> **Exercise description**: Starting with the line that contains "aqueous conversion of [Fe(C3H7NO2)(OH)(H2O)4]²⁺" and stopping after the line that contains "aqueous conversion of [CeF2(H2O)6]²⁺", return each line below exactly as written, with no others.

BEGIN Provided data

aqueous conversion of [Mg(H2PO4)(H2O)5]⁺ (octahedral, singlet, ligand bound by 1 phosphoryl O, protonated at phosphoryl O ×2) to [Mg(H2PO4)(H2O)4]⁺ (trigonal bipyramidal, singlet, ligand bound by 1 phosphoryl O, protonated at phosphoryl O ×2), balanced by liquid water; ligand, in any protonation state: phosphate by ωB97M-V/SMD//B3LYP-D4 with no outer waters (remark: not checked against measurements) → standard Gibbs energy change at 25 °C 13.4 kJ/mol
aqueous conversion of [Ag(SO4)(H2O)3]⁻ (distorted tetrahedral, singlet, ligand bound by 1 sulfuryl O) to [Ag(SO4)(H2O)2]⁻ (T-shaped, singlet, ligand bound by 1 sulfuryl O), balanced by liquid water; ligand, in any protonation state: sulfate by ωB97M-V/SMD//B3LYP-D4 with no outer waters (remark: not checked against measurements; a structure keeps a stray imaginary mode) → standard Gibbs energy change at 25 °C 0.1 kJ/mol
aqueous conversion of [Ni(C7H5N2)(H2O)5]⁺ (octahedral, triplet, ligand bound by 1 ring N) to [Ni(C7H6N2)(OH)(H2O)3]⁺ (square pyramidal, triplet, ligand bound by 1 ring N, protonated at ring N), balanced by liquid water; ligand, in any protonation state: benzimidazole by PBE0-D3(BJ)/SMD//B3LYP-D4 with no outer waters (remark: not checked against measurements) → standard Gibbs energy change at 25 °C 11.0 kJ/mol
aqueous conversion of [As(C2O4)(OH)] (trigonal pyramidal, singlet, ligand bound by 2 carboxyl O) to [As(C2O4)(OH)(H2O)] (seesaw, singlet, ligand bound by 2 carboxyl O), balanced by liquid water; ligand, in any protonation state: oxalate by ωB97M-V/SMD//B3LYP-D4 with no outer waters (remark: not checked against measurements) → standard Gibbs energy change at 25 °C 12.1 kJ/mol
aqueous conversion of [Ru(C6H5O7)(H2O)3] (octahedral, doublet, ligand bound by 1 alcohol O and 2 carboxyl O, protonated at carboxyl O) to [Ru(C6H5O7)(H2O)4] (octahedral, doublet, ligand bound by 1 alcohol O and 1 carboxyl O, protonated at carboxyl O), balanced by liquid water; ligand, in any protonation state: citrate by LC-ωPBE-D3(BJ)/SMD//B3LYP-D4 with no outer waters (remark: not checked against measurements) → standard Gibbs energy change at 25 °C 37.7 kJ/mol
aqueous conversion of C4H4O4 (singlet, protonated at carboxyl O ×2) to C4H4O4 (singlet, closed by a hydrogen bond from an acidic OH to another of its oxygens, protonated at carboxyl O ×2), ligand, in any protonation state: maleate by r2SCAN-D4/SMD//B3LYP-D4 with no outer waters (remark: not checked against measurements) → standard Gibbs energy change at 25 °C -4.1 kJ/mol
aqueous conversion of [Cu(C7H4O3)(H2O)4] (octahedral, doublet, ligand bound by 1 carboxyl O and 1 phenolic O) to [Cu(C7H4O3)(H2O)2] (square planar, doublet, ligand bound by 1 carboxyl O and 1 phenolic O), balanced by liquid water; ligand, in any protonation state: salicylate by r2SCAN-D4/SMD//B3LYP-D4 with no outer waters (remark: not checked against measurements) → standard Gibbs energy change at 25 °C -0.8 kJ/mol
aqueous conversion of [Pb(NH2OH)(H2O)5]²⁺ (distorted pentagonal pyramidal, singlet, ligand bound by 1 O on N, protonated at amine N) to [Pb(NH2OH)(H2O)3]²⁺ (seesaw, singlet, ligand bound by 1 O on N, protonated at amine N), balanced by liquid water; ligand, in any protonation state: hydroxylamine by r2SCAN-D4/SMD//B3LYP-D4 with no outer waters (remark: not checked against measurements) → standard Gibbs energy change at 25 °C -6.7 kJ/mol
the aqueous conversion of [MoO3(C2H5O2)]⁻ (tetrahedral, singlet, ligand bound by 1 alcohol O, protonated at alcohol O) to [MoO2(C2H4O2)(OH)]⁻ (trigonal bipyramidal, singlet, ligand bound by 2 alcohol O), balanced by liquid water; ligand, in any protonation state: ethylene glycol by LC-ωPBE-D3(BJ)/SMD//B3LYP-D4 with no outer waters (remark: not checked against measurements) → standard Gibbs energy change at 25 °C 7.7 kJ/mol
aqueous conversion of [VO2(C2O4)(H2O)]⁻ (distorted trigonal bipyramidal, singlet, ligand bound by 2 carboxyl O) to [VO2(C2O4)(H2O)2]⁻ (octahedral, singlet, ligand bound by 2 carboxyl O), balanced by liquid water; ligand, in any protonation state: oxalate by r2SCAN-D4/SMD//B3LYP-D4 with no outer waters (remark: not checked against measurements) → standard Gibbs energy change at 25 °C 17.8 kJ/mol
aqueous conversion of [Fe(C3H7NO2)(OH)(H2O)4]²⁺ (octahedral, sextet, ligand bound by 1 carboxyl O, protonated at amine N) to [Fe(C3H7NO2)(OH)(H2O)3]²⁺ (octahedral, sextet, ligand bound by 2 carboxyl O, protonated at amine N), balanced by liquid water; ligand, in any protonation state: β-alaninate by r2SCAN-D4/SMD//B3LYP-D4 with no outer waters (remark: not checked against measurements) → standard Gibbs energy change at 25 °C 0.7 kJ/mol
aqueous conversion of [Zn(C7H5O2)(H2O)5]⁺ (octahedral, singlet, ligand bound by 1 carboxyl O) to [Zn(C7H5O2)(H2O)4]⁺ (octahedral, singlet, ligand bound by 2 carboxyl O), balanced by liquid water; ligand, in any protonation state: benzoate by r2SCAN-D4/SMD//B3LYP-D4 with no outer waters (remark: not checked against measurements) → standard Gibbs energy change at 25 °C 1.4 kJ/mol
aqueous conversion of C10H16N2O8 (singlet, protonated at amine N ×2 and carboxyl O ×2) to C10H16N2O8 (singlet, closed by a hydrogen bond from an acidic OH to another of its oxygens, protonated at amine N ×2 and carboxyl O ×2), ligand, in any protonation state: ethylenediaminetetraacetate by r2SCAN-D4/SMD//B3LYP-D4 with no outer waters (remark: not checked against measurements) → standard Gibbs energy change at 25 °C -4.8 kJ/mol
aqueous conversion of [As(C6H4O2)(OH)4]⁻ (octahedral, singlet, ligand bound by 2 phenolic O) to [AsO2(C6H4O2)]⁻ (tetrahedral, singlet, ligand bound by 2 phenolic O), balanced by liquid water; ligand, in any protonation state: catecholate by ωB97M-V/SMD//B3LYP-D4 with no outer waters (remark: not checked against measurements) → standard Gibbs energy change at 25 °C 13.2 kJ/mol
aqueous conversion of [CuF3(H2O)3]⁻ (octahedral, doublet) to [CuF3(H2O)2]⁻ (trigonal bipyramidal, doublet), balanced by liquid water by ωB97M-V/SMD//B3LYP-D4 with 12 explicit outer waters and a learned potential's vibrations (remark: not checked against measurements; unsure by about 10 kJ/mol) → standard Gibbs energy change at 25 °C 1.0 kJ/mol
aqueous conversion of [CeF2(H2O)6]²⁺ (dodecahedral, singlet) to [CeF2(H2O)7]²⁺ (tricapped trigonal prismatic, singlet), balanced by liquid water by ωB97M-V/SMD//B3LYP-D4 with no outer waters (remark: not checked against measurements) → standard Gibbs energy change at 25 °C 20.6 kJ/mol
aqueous conversion of [ZrCl(H2O)7]³⁺ (dodecahedral, singlet) to [ZrCl(H2O)6]³⁺ (capped trigonal prismatic, singlet), balanced by liquid water by PBE0-D3(BJ)/SMD//B3LYP-D4 with no outer waters (remark: not checked against measurements) → standard Gibbs energy change at 25 °C 7.3 kJ/mol
aqueous conversion of [Zr(H2PO2)(OH)3(H2O)2] (distorted octahedral, singlet, ligand bound by 1 O) to [Zr(H2PO2)(OH)3(H2O)] (trigonal bipyramidal, singlet, ligand bound by 1 O), balanced by liquid water; ligand, in any protonation state: hypophosphite by r2SCAN-D4/SMD//B3LYP-D4 with no outer waters (remark: not checked against measurements) → standard Gibbs energy change at 25 °C 24.5 kJ/mol
aqueous conversion of [Mn(C2O4)(H2O)4] (octahedral, sextet, ligand bound by 2 carboxyl O) to [Mn(C2O4)(H2O)3] (trigonal bipyramidal, sextet, ligand bound by 2 carboxyl O), balanced by liquid water; ligand, in any protonation state: oxalate by r2SCAN-D4/SMD//B3LYP-D4 with no outer waters (remark: not checked against measurements) → standard Gibbs energy change at 25 °C 12.8 kJ/mol
aqueous conversion of [Zr(C2O4)(OH)2(H2O)3] (pentagonal bipyramidal, singlet, ligand bound by 2 carboxyl O) to [Zr(C2O4)(OH)2(H2O)4] (dodecahedral, singlet, ligand bound by 2 carboxyl O), balanced by liquid water; ligand, in any protonation state: oxalate by LC-ωPBE-D3(BJ)/SMD//B3LYP-D4 with no outer waters (remark: not checked against measurements) → standard Gibbs energy change at 25 °C 26.3 kJ/mol
aqueous conversion of [Ga(C2H2O2S)(H2O)4]⁺ (octahedral, singlet, ligand bound by 1 carboxyl O and 1 thiol S) to [Ga(C2H2O2S)(H2O)3]⁺ (trigonal bipyramidal, singlet, ligand bound by 1 carboxyl O and 1 thiol S), balanced by liquid water; ligand, in any protonation state: thioglycolate by r2SCAN-D4/SMD//B3LYP-D4 with no outer waters (remark: not checked against measurements) → standard Gibbs energy change at 25 °C 8.4 kJ/mol
aqueous conversion of [Pb(C2H3N3)(H2O)5]²⁺ (distorted pentagonal pyramidal, singlet, ligand bound by 1 ring N, protonated at ring N) to [Pb(C2H3N3)(H2O)4]²⁺ (square pyramidal, singlet, ligand bound by 1 ring N, protonated at ring N), balanced by liquid water; ligand, in any protonation state: 1,2,4-triazole by PBE0-D3(BJ)/SMD//B3LYP-D4 with no outer waters (remark: not checked against measurements) → standard Gibbs energy change at 25 °C -8.9 kJ/mol
aqueous conversion of [Hf(H3SiO4)2(OH)2(H2O)2] (octahedral, singlet, ligand bound by 2 O, protonated at O ×6) to [Hf(H3SiO4)2(OH)2(H2O)3] (pentagonal bipyramidal, singlet, ligand bound by 2 O, protonated at O ×6), balanced by liquid water; ligand, in any protonation state: silicate by ωB97M-V/SMD//B3LYP-D4 with no outer waters (remark: not checked against measurements) → standard Gibbs energy change at 25 °C 24.3 kJ/mol
aqueous conversion of [Hg(C3H4N2)(H2O)5]²⁺ (distorted octahedral, singlet, ligand bound by 1 ring N, protonated at ring N) to [Hg(C3H4N2)(H2O)3]²⁺ (seesaw, singlet, ligand bound by 1 ring N, protonated at ring N), balanced by liquid water; ligand, in any protonation state: imidazole by r2SCAN-D4/SMD//B3LYP-D4 with no outer waters (remark: not checked against measurements) → standard Gibbs energy change at 25 °C 0.5 kJ/mol
aqueous conversion of [Sr(C2H4O7P2)(H2O)5]²⁻ (distorted square antiprismatic, singlet, ligand bound by 1 alcohol OH and 2 phosphoryl O, protonated at coordinated alcohol O) to [Sr(C2H5O7P2)(OH)(H2O)6]²⁻ (square antiprismatic, singlet, ligand bound by 1 phosphoryl O, protonated at alcohol O and phosphoryl O), balanced by liquid water; ligand, in any protonation state: 1-hydroxyethane-1,1-diphosphonate by r2SCAN-D4/SMD//B3LYP-D4 with no outer waters (remark: not checked against measurements) → standard Gibbs energy change at 25 °C 28.0 kJ/mol
the aqueous conversion of [SnF(H2O)3]⁺ (distorted seesaw, singlet) to [SnF(H2O)4]⁺ (square pyramidal, singlet), balanced by liquid water by PBE0-D3(BJ)/SMD//B3LYP-D4 with no outer waters (remark: not checked against measurements) → standard Gibbs energy change at 25 °C 8.9 kJ/mol
formation of trigonal bipyramidal [NbO(NH3)(OH)3] (singlet) from distorted octahedral [NbO(NH3)(OH)3(H2O)] (singlet) in water, balanced by liquid water by LC-ωPBE-D3(BJ)/SMD//B3LYP-D4 with no outer waters (remark: not checked against measurements) → standard Gibbs energy change at 25 °C -2.3 kJ/mol
aqueous conversion of [Sc(NH2OH)(H2O)6]³⁺ (capped octahedral, singlet, ligand bound by 1 O on N, protonated at amine N) to [Sc(NH2OH)(H2O)5]³⁺ (octahedral, singlet, ligand bound by 1 O on N, protonated at amine N), balanced by liquid water; ligand, in any protonation state: hydroxylamine by LC-ωPBE-D3(BJ)/SMD//B3LYP-D4 with no outer waters (remark: not checked against measurements) → standard Gibbs energy change at 25 °C -8.1 kJ/mol
aqueous conversion of [BiF3(H2O)2] (distorted square pyramidal, singlet) to [BiF3(H2O)] (seesaw, singlet), balanced by liquid water by LC-ωPBE-D3(BJ)/SMD//B3LYP-D4 with no outer waters (remark: not checked against measurements) → standard Gibbs energy change at 25 °C -4.6 kJ/mol
aqueous conversion of [Co(C6H5O2)(H2O)4]⁺ (octahedral, quartet, ligand bound by 1 phenolic O and 1 phenolic OH, protonated at coordinated phenolic O) to [Co(C6H5O2)(H2O)5]⁺ (octahedral, quartet, ligand bound by 1 phenolic O, protonated at phenolic O), balanced by liquid water; ligand, in any protonation state: catecholate by ωB97M-V/SMD//B3LYP-D4 with 12 explicit outer waters and a learned potential's vibrations (remark: not checked against measurements; unsure by about 10 kJ/mol) → standard Gibbs energy change at 25 °C 23.0 kJ/mol
aqueous conversion of [Cu(C6H4NO2)(H2O)] (distorted T-shaped, singlet, ligand bound by 1 carboxyl O and 1 ring N) to [Cu(C6H4NO2)(H2O)3] (tetrahedral, singlet, ligand bound by 1 ring N), balanced by liquid water; ligand, in any protonation state: picolinate by r2SCAN-D4/SMD//B3LYP-D4 with no outer waters (remark: not checked against measurements; a structure keeps a stray imaginary mode) → standard Gibbs energy change at 25 °C 26.7 kJ/mol
aqueous conversion of [CeCl(OH)(H2O)6]⁺ (dodecahedral, doublet) to [CeCl(OH)(H2O)4]⁺ (octahedral, doublet), balanced by liquid water by PBE0-D3(BJ)/SMD//B3LYP-D4 with no outer waters (remark: not checked against measurements) → standard Gibbs energy change at 25 °C 2.1 kJ/mol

END Provided data

> **Response to this exercise**:
aqueous conversion of [Fe(C3H7NO2)(OH)(H2O)4]²⁺ (octahedral, sextet, ligand bound by 1 carboxyl O, protonated at amine N) to [Fe(C3H7NO2)(OH)(H2O)3]²⁺ (octahedral, sextet, ligand bound by 2 carboxyl O, protonated at amine N), balanced by liquid water; ligand, in any protonation state: β-alaninate by r2SCAN-D4/SMD//B3LYP-D4 with no outer waters (remark: not checked against measurements) → standard Gibbs energy change at 25 °C 0.7 kJ/mol
aqueous conversion of [Zn(C7H5O2)(H2O)5]⁺ (octahedral, singlet, ligand bound by 1 carboxyl O) to [Zn(C7H5O2)(H2O)4]⁺ (octahedral, singlet, ligand bound by 2 carboxyl O), balanced by liquid water; ligand, in any protonation state: benzoate by r2SCAN-D4/SMD//B3LYP-D4 with no outer waters (remark: not checked against measurements) → standard Gibbs energy change at 25 °C 1.4 kJ/mol
aqueous conversion of C10H16N2O8 (singlet, protonated at amine N ×2 and carboxyl O ×2) to C10H16N2O8 (singlet, closed by a hydrogen bond from an acidic OH to another of its oxygens, protonated at amine N ×2 and carboxyl O ×2), ligand, in any protonation state: ethylenediaminetetraacetate by r2SCAN-D4/SMD//B3LYP-D4 with no outer waters (remark: not checked against measurements) → standard Gibbs energy change at 25 °C -4.8 kJ/mol
aqueous conversion of [As(C6H4O2)(OH)4]⁻ (octahedral, singlet, ligand bound by 2 phenolic O) to [AsO2(C6H4O2)]⁻ (tetrahedral, singlet, ligand bound by 2 phenolic O), balanced by liquid water; ligand, in any protonation state: catecholate by ωB97M-V/SMD//B3LYP-D4 with no outer waters (remark: not checked against measurements) → standard Gibbs energy change at 25 °C 13.2 kJ/mol
aqueous conversion of [CuF3(H2O)3]⁻ (octahedral, doublet) to [CuF3(H2O)2]⁻ (trigonal bipyramidal, doublet), balanced by liquid water by ωB97M-V/SMD//B3LYP-D4 with 12 explicit outer waters and a learned potential's vibrations (remark: not checked against measurements; unsure by about 10 kJ/mol) → standard Gibbs energy change at 25 °C 1.0 kJ/mol
aqueous conversion of [CeF2(H2O)6]²⁺ (dodecahedral, singlet) to [CeF2(H2O)7]²⁺ (tricapped trigonal prismatic, singlet), balanced by liquid water by ωB97M-V/SMD//B3LYP-D4 with no outer waters (remark: not checked against measurements) → standard Gibbs energy change at 25 °C 20.6 kJ/mol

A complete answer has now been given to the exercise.